_WHAT YOU HAVE TO DO_. If a line of the data below holds the string "Young", copy it.

____________________

Calculated properties

Compound; Space group; Case; Theory; Remark; Result
MoRh2Pt; Pmm2, no. 25; +2.25% [010] uniaxial strain, lateral dimensions fixed; TPSS; -; "DOS near EF (about ±0.2 eV) 1.111 states/eV per atom; mean magnitude of the group velocity on the Fermi surface 3.468 10⁵ m/s"
TiTaRe3; Fmm2; -; r2SCAN+rVV10; -; DOS near EF (about ±0.2 eV) 0.553 states/eV per atom
Y4CdAuZn2; Pmm2, no. 25; -; PBEsol; -; DOS near EF (about ±0.2 eV) 0.905 states/eV per atom
NbV2Si; Ama2, no. 40; under biaxial strain of +1% in the (100) plane; LDA; -; DOS near EF (about ±0.2 eV) 1.476 states/eV per atom
Hf2IrSi2; P4/mbm, no. 127; -; rSCAN; -; DOS near EF (about ±0.2 eV) 0.378 states/eV per atom
CdSn2Se3; I4/mmm, no. 139; -; TASK; -; DOS near EF (about ±0.2 eV) 0.038 states/eV per atom
Co2O3; Cmcm; -; LDA; not the ground state; "DOS near EF (about ±0.2 eV) 1.156 states/eV per atom; spin polarization around the Fermi energy -34.53 %; maximum spin magnetic moment on a single atom 2.452 μ_B"
RuGaCl6; R-3, no. 148; -; PBEsol; -; "DOS near EF (about ±0.2 eV) 0.553 states/eV per atom; spin polarization around the Fermi energy -57.80 %; arithmetic mean of the Voigt and Reuss shear moduli 28.56 GPa; Hill-averaged Young's modulus 70.07 GPa; c11 71.08 GPa; c12 16.04 GPa"
Rh4LiGaGe2; P4/mmm, no. 123; cell parameters taken from Co4LiGaGe2; vdW-DF3-opt2; -; DOS near EF (about ±0.2 eV) 0.333 states/eV per atom
Zr4C2TeSe; P-6m2, no. 187; -; r²SCAN; -; "DOS near EF (about ±0.2 eV) 0.211 states/eV per atom; arithmetic mean of the Voigt and Reuss shear moduli 103.7 GPa; Hill-averaged Young's modulus 252.8 GPa; c11 270.5 GPa; c12 79.60 GPa; c13 90.58 GPa"
PdTlSe; C2/m; -; PBEsol; doubtful: it relaxed to a cell whose proportions differ from the given one's by over 8%; DOS near EF (about ±0.2 eV) 0.267 states/eV per atom
Nb3Mn2Ag; P4/mmm, no. 123; -; PBEsol; -; "DOS near EF (about ±0.2 eV) 0.690 states/eV per atom; arithmetic mean of the Voigt and Reuss shear moduli 73.42 GPa; Hill-averaged Young's modulus 195.4 GPa; c11 340.5 GPa; c12 125.9 GPa; c13 135.7 GPa"
Mg4GaSn5; P4/mmm; -; optB88-vdW; -; DOS near EF (about ±0.2 eV) 0.414 states/eV per atom
Nb2Ti3Mo4; P-3m1, no. 164; -; AM05; -; DOS near EF (about ±0.2 eV) 1.084 states/eV per atom
Ni3Au2Zn3; P-4m2, no. 115; +0.75% strain applied along the [001] axis; r²SCAN; -; "DOS near EF (about ±0.2 eV) 0.382 states/eV per atom; elastic strain energy 0.233 meV per atom; stress along the uniaxial loading direction (positive for tension) 0.682 GPa"
Y4Zn3Ga; R-3m, no. 166; at a pressure of 3 GPa; r²SCAN; -; DOS near EF (about ±0.2 eV) 0.778 states/eV per atom
GdNi4In; F-43m, no. 216; cell parameters taken from UNi4In; PBEsol+U; -; "DOS near EF (about ±0.2 eV) 0.665 states/eV per atom; spin polarization around the Fermi energy 7.86 %; maximum spin magnetic moment on a single atom 7.038 μ_B"
Hf6FeGa2; P-62m; at 8 GPa; rMS-RPBEl; -; DOS near EF (about ±0.2 eV) 1.008 states/eV per atom
Pd4Al; I4/m, no. 87; -; AM05; -; DOS near EF (about ±0.2 eV) 0.606 states/eV per atom
MgSc3Au2; P4/mmm; -; TM; -; DOS near EF (about ±0.2 eV) 0.903 states/eV per atom
Pb2HgSTe2; I4/mmm, no. 139; -; AM05; -; DOS near EF (about ±0.2 eV) 0.058 states/eV per atom
Fe2PtAu3Ir2; Pmmm; -0.8% biaxial strain in the (010) plane; r²SCAN; -; "DOS near EF (about ±0.2 eV) 0.690 states/eV per atom; spin polarization around the Fermi energy -52.03 %; maximum spin magnetic moment on a single atom 3.428 μ_B"
Ir5Cu; P4/mmm; -; r²SCAN; -; "DOS near EF (about ±0.2 eV) 0.894 states/eV per atom; arithmetic mean of the Voigt and Reuss shear moduli 180.2 GPa; Hill-averaged Young's modulus 454.9 GPa; c11 623.8 GPa; c12 165.7 GPa; c13 221.8 GPa"
Ti3MoCo2; P-3m1, no. 164; -; r²SCAN; -; DOS near EF (about ±0.2 eV) 0.484 states/eV per atom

____________________

_WRITTEN ANSWER_.
RuGaCl6; R-3, no. 148; -; PBEsol; -; "DOS near EF (about ±0.2 eV) 0.553 states/eV per atom; spin polarization around the Fermi energy -57.80 %; arithmetic mean of the Voigt and Reuss shear moduli 28.56 GPa; Hill-averaged Young's modulus 70.07 GPa; c11 71.08 GPa; c12 16.04 GPa"
Zr4C2TeSe; P-6m2, no. 187; -; r²SCAN; -; "DOS near EF (about ±0.2 eV) 0.211 states/eV per atom; arithmetic mean of the Voigt and Reuss shear moduli 103.7 GPa; Hill-averaged Young's modulus 252.8 GPa; c11 270.5 GPa; c12 79.60 GPa; c13 90.58 GPa"
Nb3Mn2Ag; P4/mmm, no. 123; -; PBEsol; -; "DOS near EF (about ±0.2 eV) 0.690 states/eV per atom; arithmetic mean of the Voigt and Reuss shear moduli 73.42 GPa; Hill-averaged Young's modulus 195.4 GPa; c11 340.5 GPa; c12 125.9 GPa; c13 135.7 GPa"
Ir5Cu; P4/mmm; -; r²SCAN; -; "DOS near EF (about ±0.2 eV) 0.894 states/eV per atom; arithmetic mean of the Voigt and Reuss shear moduli 180.2 GPa; Hill-averaged Young's modulus 454.9 GPa; c11 623.8 GPa; c12 165.7 GPa; c13 221.8 GPa"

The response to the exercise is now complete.